Task to complete —
Could you state how many lines of the material hold "rhombohedral"? Include nothing beyond the number.

────────────────────

- tetragonal Ni2Fe2YCaGe2Si2 (P-4m2, No. 115): r2SCAN magnetic moment 0.00 Bohr magnetons per atom
- hexagonal CuNb2C (P63/mmc, No. 194): r2SCAN magnetic moment 0.00 Bohr magnetons per atom
- tetragonal Ni2MnTiSb2 (I-42d, No. 122): PBE magnetic moment 0.00 Bohr magnetons per atom
- tetragonal TaAlLi2O5 (P4/nmm, No. 129): r2SCAN+D4 magnetic moment 0.00 Bohr magnetons per atom
- orthorhombic RhMn3 (Pmma, No. 51): r2SCAN magnetic moment 0.00 Bohr magnetons per atom
- trigonal BeTaBC (P-3m1, No. 164): PBE magnetic moment 0.00 Bohr magnetons per atom
- hexagonal Gd4CH2Se3 (P63/mmc, No. 194): PBE magnetic moment 0.00 Bohr magnetons per atom
- Co3Fe3O8 (R-3m): r2SCAN magnetic moment 0.64 Bohr magnetons per atom
- hexagonal Be4Zr3Te (P-6m2, No. 187): r2SCAN magnetic moment 0.00 Bohr magnetons per atom
- rhombohedral LuI3 (R-3, No. 148): PBE magnetic moment 0.00 Bohr magnetons per atom
- AgAu5I6 (C2/m): HSE06+D3 magnetic moment 0.00 Bohr magnetons per atom
- tetragonal FeSi2 (P4/mmm, No. 123): r2SCAN+rVV10 magnetic moment 0.05 Bohr magnetons per atom
- tetragonal ScTm2As2 (P4/mbm, No. 127): PBE (remark: 4f moments left out) magnetic moment 0.00 Bohr magnetons per atom
- monoclinic Fe3Li2NaO6 (C2/m, No. 12): r2SCAN magnetic moment 0.00 Bohr magnetons per atom
- tetragonal Ga2Mn2Th (I4/mmm, No. 139): r2SCAN magnetic moment 0.00 Bohr magnetons per atom
- trigonal Os2Sr2Ba2O9 (P321, No. 150): r2SCAN magnetic moment 0.00 Bohr magnetons per atom
- cubic BiYRa2O6 (Fm-3m, No. 225): r2SCANh magnetic moment 0.00 Bohr magnetons per atom
- orthorhombic TaTl2RbS4 (Ama2, No. 40): r2SCAN magnetic moment 0.00 Bohr magnetons per atom
- CdCl2-type CoCl2 (R-3m): r2SCAN+U+rVV10 magnetic moment 0.00 Bohr magnetons per atom
- EuIrCu (Imma): PBE magnetic moment 2.23 Bohr magnetons per atom
- monoclinic AuRbBr4 (P21/c, No. 14): r2SCAN magnetic moment 0.00 Bohr magnetons per atom
- dittmarite-type KNiPO4·H2O: r2SCAN+U magnetic moment 0.00 Bohr magnetons per atom
- tetragonal NaBF4 (I-42m, No. 121): r2SCAN magnetic moment 0.00 Bohr magnetons per atom
- MnSO4 (Cmcm): r2SCAN+U+rVV10 magnetic moment 0.00 Bohr magnetons per atom
- NbVGeC (P-3m1): r2SCAN magnetic moment 0.00 Bohr magnetons per atom
- Cr2TiO8 (C2/m): r2SCAN+U magnetic moment 0.00 Bohr magnetons per atom
- monoclinic LiBO2 (P21, No. 4): r2SCANh magnetic moment 0.00 Bohr magnetons per atom
- trigonal Li7O2F3 (P3m1, No. 156): r2SCAN magnetic moment 0.00 Bohr magnetons per atom
- orthorhombic Rh6Ca2B3 (Pmm2, No. 25): r2SCAN magnetic moment 0.00 Bohr magnetons per atom
- triclinic CoAgNa3O4 (P1, No. 1): r2SCAN magnetic moment 0.00 Bohr magnetons per atom
- rhombohedral Au3KS2 (R-3m, No. 166): HSEsol magnetic moment 0.00 Bohr magnetons per atom
- cubic CoVTi2 (Fm-3m, No. 225): r2SCAN magnetic moment 0.46 Bohr magnetons per atom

────────────────────

Task output —
2